Exercise brief:
Every line in the records below between the one holding "estimated gap without tail states: 3.15 eV" and the one holding "ML-r²SCAN+rVV10 run on amorphous", inclusive, is to be set down exactly; all other lines are to be left out.

*** Opening Data extracts ***

Output of a DFT surrogate for real and hypothetical materials (not calculations).

amorphous Ga10Sb3Te38Se49
functional: ML-DFT-HSE06
remark: a learned potential made the glass
estimated gap without tail states: 1.43 eV

Si₀.₇₂Al₀.₂₈O₁.₃₃N₀.₃₅₃ glass
functional: ML-DFT-HSE06
remark: a learned potential made the glass
estimated gap with tail states: 4.91 eV

Si₀.₆₁Al₀.₃Ti₀.₀₉O₁.₃₂₃N₀.₃₅₂ glass
functional: ML-DFT-r2SCAN
remark: a learned potential made the glass
estimated gap with tail states: 2.31 eV

amorphous Ge28Sb14Se58
functional: ML-r²SCAN+D3
remark: a learned potential made the glass
estimated gap without tail states: 1.57 eV

amorphous Sb22Ge22Te56
functional: ML-r²SCAN+D3
remark: a learned potential made the glass
estimated gap without tail states: 0.95 eV

amorphous As77Sc23 oxide
functional: ML-DFT-r2SCAN
remark: a learned potential made the glass
estimated gap with tail states: 3.48 eV

34.8Y₂O₃-58.2SiO₂-7.1Al₂O₃ glass (mol%)
functional: ML-DFT-HSE06
remark: a learned potential made the glass
estimated gap with tail states: 5.62 eV

amorphous As63Y20Al17 oxide
functional: ML-DFT-r2SCAN
remark: a learned potential made the glass
estimated gap with tail states: 3.66 eV

Sc₂₈Ge₂₈S₄₄ glass
functional: ML-DFT-HSE06
remark: a learned potential made the glass
estimated gap without tail states: 2.49 eV

amorphous Al74Y19Si7 oxide
functional: ML-DFT-r2SCAN
remark: a learned potential made the glass
estimated gap with tail states: 4.28 eV

Ge₂₈S₇₂ glass
functional: ML-DFT-HSE06
remark: a learned potential made the glass
estimated gap without tail states: 3.15 eV

amorphous La84Sb16 oxide
functional: ML-DFT-HSE06
remark: a learned potential made the glass
estimated gap with tail states: 4.45 eV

# ML estimates for materials that may not exist

ML-r²SCAN+rVV10 run on amorphous Sb70Se30 (remark: a learned potential made the glass) finished: mass density (ρ) = 5.82 g/cm^3
ML-DD-r²SCANH with spin-orbit coupling run on C34H30N4O2 (P-1) finished: predicted VBM–CBM gap = 3.93 eV
ML-DFT (r2SCAN) run on KTlTe (Pnma), (013) surface finished: surface energy = 0.19 J m⁻²
ML-r²SCAN+rVV10 run on cubic CuI(110)/zinc-blende BN(110), coincidence cell 2 (remark: this method failed a lab check) finished: work of separation = 0.17 J m⁻²
ML-r²SCAN with HSE06 band edges run on VMg4As3O14 (C2/c, monoclinic), point defect Mg_V, in the growth that favours it most (remark: further charges may be stable) finished: midgap formation energy = 5.06 eV
ML-r²SCAN+rVV10 run on Y2FeRuC2 (P42/mcm), (111) surface finished: work function Φ = 3.41 eV
ML-DFT (r2SCAN) run on ScPd on AlP(110) finished: interfacial energy γ = 0.21 J m⁻²
ML-DFT (r2SCAN) run on RhRbCs2F6(111) surface (Fm-3m, cubic) finished: surface energy = 0.36 J m⁻²
an ML model of a learned potential run on melt-quenched amorphous Ge0.56Te0.44 finished: mass density (ρ) = 5.30 g/cm^3
ML-r²SCAN+rVV10 with HSE06 band edges run on cubic GaSb(111)A deposited on hexagonal InGaO3(0001) finished: barrier height for holes going from GaSb to InGaO3 = 3.63 eV
ML-r²SCAN+rVV10 run on In2Sc4S9(001) surface (Pnma, orthorhombic), from the bulk band edges finished: E_vac − E_VBM = 6.39 eV
ML-DFT (r2SCAN) run on Al8Pd4Ba (I4/mmm, tetragonal) finished: predicted VBM–CBM gap = 0.00 eV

ML-r2SCAN with HSE06 band edges predicts that Ti_{Sn} in Er3CuSnS7 in P63 (under the most favorable growth conditions for the defect) (remark: further charges may be stable) has a formation energy for EF in the middle of the band gap of 0.91 eV.
ML-r2SCAN with HSE06 band edges predicts that N_{O} in La3ScO6 in R-3 (under the most favorable growth conditions for the defect) (remark: further charges may be stable) has a formation energy for EF in the middle of the band gap of 1.37 eV.
ML-r2SCAN with HSE06 band edges gives Cu_{Zn} in Ba2ZnSi2O7 in C2/c (under the most favorable growth conditions for the defect) (remark: further charges may be stable) a formation energy for EF in the middle of the band gap of 0.38 eV.
an ML model of the study of a defect (r2SCAN, against HSE06's band edges) gives Ni_{Ta} in L-LiTa3O8 (remark: further charges may be stable) a mid-gap defect formation energy in the most favourable chemical-potential limit of 1.96 eV.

Estimates, from a fitted model

# ML-estimated volume per atom [Å³]; ML-estimated formation enthalpy [eV per atom]; ML-estimated shear modulus [gigapascals]
Sn9Ir3Cl2 | 22 -0.45 39.1
K3Fe2S4 | 26 -1.10 11.8
monoclinic AlIn2Se4Br (space group C2/m, No. 12) | 28 -0.87 13.8
MoH7C4N2Cl6 | 15.2 -0.39 6.0
Cu3Mo | 12.8 0.16 60
Rb6Nd21S34Br | 26 -2.27 27.8
LiB14Ru | 7.8 -0.22 164
Sr3BN3 | 17.7 -1.04 24.0
MoCO2F3 | 13.9 -1.94 13.4
SrY2Be2PdO7 | 11.9 -3.06 78
Ba3Hg9W2O13 | 18.6 -1.54 21.4
Co2Li4O5Rb2 | 13.6 -1.71 23.0
LiCSeO3F3 | 13.3 -1.65 10.0
orthorhombic Sr4GaAs3O (space group Pbca, No. 61) | 26 -1.55 30.9
MoIr4S4F6 | 15.6 -1.16 26.4
TbB2Pt2 | 14.1 -0.76 49.3
Li5InSeS3 | 18.8 -1.33 22.5
CsErScCl7 | 29 -2.49 10.3
P2S5 | 25 -0.24 8.5
CaAu2F8 | 15.2 -1.95 11.7
orthorhombic AgH2C2S2N2Br0.01Cl0.99 (space group P212121, No. 19) | 15.7 -0.02 6.2
K2InAgSn2O5 | 18.5 -1.52 22.3
Mo3O10PTl5 | 17.7 -1.63 17.7
Ba2MgS3 | 28 -2.17 25.8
# A fitted model's guesses for materials that may not exist

Task: estimate the ML-r²SCAN result for the LaZr$_{3}$Pb$_{4}$(101) surface (space group No. 139).
Answer: vacuum work function 3.74 eV

Q: What does ML-r²SCAN give for amorphous Ti41Al39Ta20 oxide (remark: a learned potential made the glass)?
A: The ε(0) is 17.3.

Task: estimate the ML-r²SCAN result for CaIr$_{3}$Bi$_{2}$ (space group No. 12).
Answer: formation energy from the elements -0.14 eV/atom

Task: estimate the ML-r²SCAN+rVV10 result for KCo(CO$_{3}$)$_{2}$ (space group No. 148).
Answer: formation energy from the elements -1.60 eV/atom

*** Closing Data extracts ***

Answer section:
estimated gap without tail states: 3.15 eV

amorphous La84Sb16 oxide
functional: ML-DFT-HSE06
remark: a learned potential made the glass
estimated gap with tail states: 4.45 eV

# ML estimates for materials that may not exist

ML-r²SCAN+rVV10 run on amorphous Sb70Se30 (remark: a learned potential made the glass) finished: mass density (ρ) = 5.82 g/cm^3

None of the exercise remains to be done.